Exercise goal => Repeat the records below line by line, exactly, finishing on the line that contains "Rh -2.696 4.67 10.381".

- - -

Rh 0 1.556 6
Rh 2.695 1.556 6
Rh 5.39 1.556 6
Rh 8.085 1.556 6
Rh -1.347 3.89 6
Rh 1.347 3.89 6
Rh 4.043 3.89 6
Rh 6.738 3.89 6
Rh -2.695 6.224 6
Rh 0 6.224 6
Rh 2.695 6.224 6
Rh 5.39 6.224 6
Rh -4.043 8.558 6
Rh -1.348 8.558 6
Rh 1.348 8.558 6
Rh 4.043 8.558 6
Rh 1.347 0.778 8.2
Rh 4.043 0.778 8.2
Rh 6.738 0.778 8.2
Rh 9.433 0.778 8.2
Rh 0 3.112 8.2
Rh 2.695 3.112 8.2
Rh 5.39 3.112 8.2
Rh 8.085 3.112 8.2
Rh -1.347 5.446 8.2
Rh 1.347 5.446 8.2
Rh 4.043 5.446 8.2
Rh 6.738 5.446 8.2
Rh -2.695 7.78 8.2
Rh 0 7.78 8.2
Rh 2.695 7.78 8.2
Rh 5.39 7.78 8.2
Rh -0.003 0.004 10.372
Rh 2.678 0.015 10.356
Rh 5.388 0.007 10.363
Rh 8.097 0.011 10.355
Rh 1.346 2.336 10.387
Rh 4.041 2.338 10.391
Rh 6.734 2.339 10.38
Rh 9.43 2.336 10.386
Rh 0 4.649 10.366
Rh -2.696 4.67 10.381
Rh 2.695 4.668 10.393
Rh 5.384 4.667 10.38
Rh -1.348 6.999 10.361
Rh 1.349 7 10.373
Rh 4.038 6.996 10.379
Rh 6.735 6.998 10.378
Rh -0.01 6.215 12.598
Rh 5.412 6.242 12.613
Rh -2.702 6.254 12.628
Rh -4.042 8.529 12.594
Rh -1.359 8.551 12.59
Rh 1.356 8.563 12.575
Rh 0 1.538 12.68
Rh 2.7 1.533 12.685
Rh 5.396 1.545 12.667
Rh 8.085 1.554 12.659
Rh -1.358 3.901 12.695
Rh 1.347 3.886 12.683
Rh 4.054 3.895 12.699
Rh 6.743 3.908 12.673
Rh 2.691 6.236 12.707
Rh 4.048 8.55 12.659
Al 1.351 2.296 14.543
Al 6.74 2.347 14.542
Al 9.426 2.328 14.547
Al 5.46 4.782 14.547
Al 1.248 7.067 14.54
Al -2.745 9.179 14.533
Al 5.451 9.204 14.534
Al -0.014 9.255 14.52
Al 2.691 9.319 14.531
Al 4.055 2.308 14.556
Al -0.013 4.69 14.553
Al 2.697 4.687 14.563
Al -2.755 4.822 14.562
Al -1.348 7.05 14.563
Al 4.138 7.009 14.558
F 9.401 0.799 15.743
F 1.345 0.739 15.78
F 4.07 0.818 15.758
F 6.775 0.808 15.764
F 0.002 3.068 15.784
F 2.694 3.084 15.787
F 5.387 3.058 15.761
F 8.094 3.052 15.755
F 6.73 5.266 15.789
F -1.366 5.38 15.813
F 1.357 5.359 15.809
F 4.049 5.449 15.801
F 2.672 7.802 15.762
F -2.507 7.856 15.783
F 5.234 7.862 15.771

A slab (Al15F15Rh64), relaxed in rev-vdW-DF2 with the first 32 atoms held:
94
Lattice="10.7803 0 0 -5.3901 9.336 0 0 0 22.5" pbc="T T F"
Rh 0 1.556 6
Rh 2.695 1.556 6
Rh 5.39 1.556 6
Rh 8.085 1.556 6
Rh -1.347 3.89 6
Rh 1.347 3.89 6
Rh 4.043 3.89 6
Rh 6.738 3.89 6
Rh -2.695 6.224 6
Rh 0 6.224 6
Rh 2.695 6.224 6
Rh 5.39 6.224 6
Rh -4.043 8.558 6
Rh -1.348 8.558 6
Rh 1.348 8.558 6
Rh 4.043 8.558 6
Rh 1.347 0.778 8.2
Rh 4.043 0.778 8.2
Rh 6.738 0.778 8.2
Rh 9.433 0.778 8.2
Rh 0 3.112 8.2
Rh 2.695 3.112 8.2
Rh 5.39 3.112 8.2
Rh 8.085 3.112 8.2
Rh -1.347 5.446 8.2
Rh 1.347 5.446 8.2
Rh 4.043 5.446 8.2
Rh 6.738 5.446 8.2
Rh -2.695 7.78 8.2
Rh 0 7.78 8.2
Rh 2.695 7.78 8.2
Rh 5.39 7.78 8.2
Rh -0.001 0.003 10.387
Rh 2.693 0.001 10.376
Rh 5.382 0.006 10.352
Rh 8.09 0.007 10.367
Rh 1.348 2.333 10.392
Rh 4.037 2.337 10.365
Rh 6.734 2.334 10.377
Rh 9.431 2.334 10.392
Rh -0.007 4.66 10.377
Rh 2.69 4.66 10.366
Rh 5.39 4.668 10.377
Rh 8.082 4.668 10.389
Rh -4.044 7.004 10.382
Rh -1.361 7.01 10.37
Rh 1.342 7.001 10.357
Rh 4.05 7.006 10.362
Rh 2.714 1.549 12.62
Rh 5.372 1.543 12.598
Rh -0.019 6.217 12.604
Rh 2.709 6.213 12.578
Rh -1.325 8.568 12.638
Rh 1.337 8.567 12.59
Rh 0.009 1.546 12.715
Rh 8.071 1.538 12.7
Rh -1.35 3.882 12.702
Rh 1.354 3.896 12.724
Rh 4.038 3.876 12.669
Rh 6.724 3.878 12.689
Rh -2.691 6.234 12.705
Rh 5.39 6.222 12.666
Rh 4.037 8.545 12.68
Rh -4.022 8.558 12.682
Al 6.571 0.74 14.544
Al 5.304 2.99 14.548
Al 4.024 5.44 14.543
Al 2.615 7.75 14.531
Al 1.483 0.772 14.561
Al 9.414 0.751 14.575
Al 2.747 3.033 14.577
Al 0.016 3.117 14.585
Al 8.05 3.087 14.563
Al 6.726 5.446 14.56
Al -1.337 5.465 14.572
Al 1.353 5.568 14.552
Al 0.044 7.799 14.572
Al 5.401 7.784 14.557
Al -2.591 7.907 14.577
F 1.354 2.325 15.818
F 6.7 2.312 15.793
F 9.405 2.312 15.806
F 4.036 2.501 15.784
F -0.08 4.608 15.829
F 8.044 4.638 15.799
F 2.706 4.689 15.774
F 5.391 4.699 15.755
F -1.418 6.978 15.826
F 4.09 6.976 15.775
F 6.69 6.959 15.767
F -2.854 9.249 15.804
F 0.155 9.208 15.793
F 2.741 9.324 15.773
F 5.34 9.304 15.776

A slab (Al16F16Rh64), relaxed in rev-vdW-DF2 with the first 32 atoms held:
96
Lattice="10.7803 0 0 -5.3901 9.336 0 0 0 22.5" pbc="T T F"
Rh 0 1.556 6
Rh 2.695 1.556 6
Rh 5.39 1.556 6
Rh 8.085 1.556 6
Rh -1.347 3.89 6
Rh 1.347 3.89 6
Rh 4.043 3.89 6
Rh 6.738 3.89 6
Rh -2.695 6.224 6
Rh 0 6.224 6
Rh 2.695 6.224 6
Rh 5.39 6.224 6
Rh -4.043 8.558 6
Rh -1.348 8.558 6
Rh 1.348 8.558 6
Rh 4.043 8.558 6
Rh 1.347 0.778 8.2
Rh 4.043 0.778 8.2
Rh 6.738 0.778 8.2
Rh 9.433 0.778 8.2
Rh 0 3.112 8.2
Rh 2.695 3.112 8.2
Rh 5.39 3.112 8.2
Rh 8.085 3.112 8.2
Rh -1.347 5.446 8.2
Rh 1.347 5.446 8.2
Rh 4.043 5.446 8.2
Rh 6.738 5.446 8.2
Rh -2.695 7.78 8.2
Rh 0 7.78 8.2
Rh 2.695 7.78 8.2
Rh 5.39 7.78 8.2
Rh 0 0 10.372
Rh 2.695 0 10.372
Rh 5.39 0 10.372
Rh 8.085 0 10.372
Rh -1.348 2.334 10.372
Rh 1.348 2.334 10.371
Rh 4.043 2.334 10.372
Rh 6.738 2.334 10.372
Rh -2.695 4.668 10.372
Rh 0 4.668 10.372
Rh 2.695 4.668 10.372
Rh 5.39 4.668 10.372
Rh -4.043 7.002 10.372
Rh -1.347 7.002 10.372
Rh 1.348 7.002 10.372
Rh 4.043 7.002 10.372
Rh 0.008 1.551 12.658
Rh 2.703 1.551 12.658
Rh 5.398 1.551 12.658
Rh 8.093 1.551 12.658
Rh -1.34 3.885 12.658
Rh 1.356 3.885 12.658
Rh 4.051 3.885 12.658
Rh 6.746 3.885 12.658
Rh -2.687 6.219 12.658
Rh 0.008 6.219 12.658
Rh 2.703 6.219 12.658
Rh 5.398 6.219 12.658
Rh -4.035 8.553 12.658
Rh -1.339 8.553 12.658
Rh 1.355 8.553 12.658
Rh 4.051 8.553 12.658
Al -1.341 2.33 14.522
Al 1.354 2.33 14.522
Al 4.049 2.33 14.522
Al 6.744 2.33 14.522
Al -2.689 4.664 14.522
Al 0.007 4.664 14.522
Al 2.702 4.664 14.522
Al 5.396 4.664 14.522
Al -4.036 6.998 14.522
Al -1.341 6.998 14.522
Al 1.354 6.998 14.522
Al 4.049 6.998 14.522
Al -5.384 9.332 14.522
Al -2.689 9.332 14.522
Al 0.007 9.332 14.522
Al 2.702 9.332 14.522
F 1.353 0.775 15.795
F 4.048 0.774 15.795
F 6.743 0.774 15.795
F 9.438 0.774 15.795
F 0.005 3.109 15.795
F 2.7 3.108 15.795
F 5.396 3.109 15.795
F 8.09 3.108 15.795
F -1.342 5.442 15.795
F 1.352 5.443 15.795
F 4.048 5.442 15.795
F 6.743 5.442 15.795
F -2.69 7.776 15.795
F 0.005 7.776 15.795
F 2.7 7.776 15.795
F 5.395 7.777 15.795

Relaxed structures from a DFT study of Ge on Si's site next to a vacancy of N in Si3N4 (P63/m)

They can include metastable forms and reference structures, such as a clean host or a free molecule. Learned potentials proposed many of the starting structures, and made any amorphous part.

A periodic cell (GeN95Si71, net moment 1 μB), relaxed in HSE06:
167
Lattice="0 -13.173 0 11.4082 -6.5865 0 -3.8027 6.5865 11.6245" pbc="T T T"
N 8.627 -15.347 0.734
Si 5.389 -14.692 0.724
Si 10.045 -14.351 0.741
N 5.222 -12.962 0.72
N 1.384 -11.206 0.721
N 8.98 -11.233 0.725
Si -0.208 -10.516 0.72
Si 7.409 -10.5 0.716
N 0.015 -8.802 0.733
N 4.822 -8.764 0.729
N 7.589 -8.773 0.653
Si 1.602 -8.114 0.727
Si 9.194 -8.106 0.729
Si 6.207 -7.728 0.725
N 1.422 -6.388 0.729
N 9.005 -6.383 0.728
N 5.177 -4.583 0.741
Si 3.585 -3.9 0.732
N 0.991 -2.165 0.714
N 3.791 -2.185 0.729
Si 2.402 -1.153 0.72
N 10.391 -17.591 2.176
Si 7.813 -15.846 2.184
N 6.226 -15.141 2.176
N 2.387 -13.38 2.176
N 10.011 -13.389 2.187
Si 5.189 -12.014 2.174
Si 2.213 -11.654 2.176
Si 9.817 -11.665 2.183
N 3.805 -10.979 2.174
N 6.592 -10.99 2.169
Si 4.013 -9.264 2.182
N 2.431 -8.559 2.184
N 10.018 -8.563 2.186
N 6.191 -6.788 2.179
Si 1.381 -5.433 2.18
Si 8.983 -5.433 2.177
Si 6.012 -5.059 2.184
N -0.003 -4.395 2.178
N 2.779 -4.404 2.185
N 7.604 -4.389 2.187
Si 0.198 -2.676 2.172
N 8.618 -15.348 3.64
Si 5.39 -14.688 3.626
Si 10.026 -14.334 3.641
N 5.213 -12.963 3.626
N 1.375 -11.201 3.626
N 8.98 -11.21 3.633
Si -0.212 -10.5 3.629
Si 7.397 -10.501 3.629
N 0 -8.784 3.636
N 4.821 -8.763 3.632
N 7.604 -8.784 3.614
Si 1.592 -8.107 3.634
Si 9.194 -8.105 3.636
Si 6.224 -7.743 3.627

- - -

Your response =>
Rh 0 1.556 6
Rh 2.695 1.556 6
Rh 5.39 1.556 6
Rh 8.085 1.556 6
Rh -1.347 3.89 6
Rh 1.347 3.89 6
Rh 4.043 3.89 6
Rh 6.738 3.89 6
Rh -2.695 6.224 6
Rh 0 6.224 6
Rh 2.695 6.224 6
Rh 5.39 6.224 6
Rh -4.043 8.558 6
Rh -1.348 8.558 6
Rh 1.348 8.558 6
Rh 4.043 8.558 6
Rh 1.347 0.778 8.2
Rh 4.043 0.778 8.2
Rh 6.738 0.778 8.2
Rh 9.433 0.778 8.2
Rh 0 3.112 8.2
Rh 2.695 3.112 8.2
Rh 5.39 3.112 8.2
Rh 8.085 3.112 8.2
Rh -1.347 5.446 8.2
Rh 1.347 5.446 8.2
Rh 4.043 5.446 8.2
Rh 6.738 5.446 8.2
Rh -2.695 7.78 8.2
Rh 0 7.78 8.2
Rh 2.695 7.78 8.2
Rh 5.39 7.78 8.2
Rh -0.003 0.004 10.372
Rh 2.678 0.015 10.356
Rh 5.388 0.007 10.363
Rh 8.097 0.011 10.355
Rh 1.346 2.336 10.387
Rh 4.041 2.338 10.391
Rh 6.734 2.339 10.38
Rh 9.43 2.336 10.386
Rh 0 4.649 10.366
Rh -2.696 4.67 10.381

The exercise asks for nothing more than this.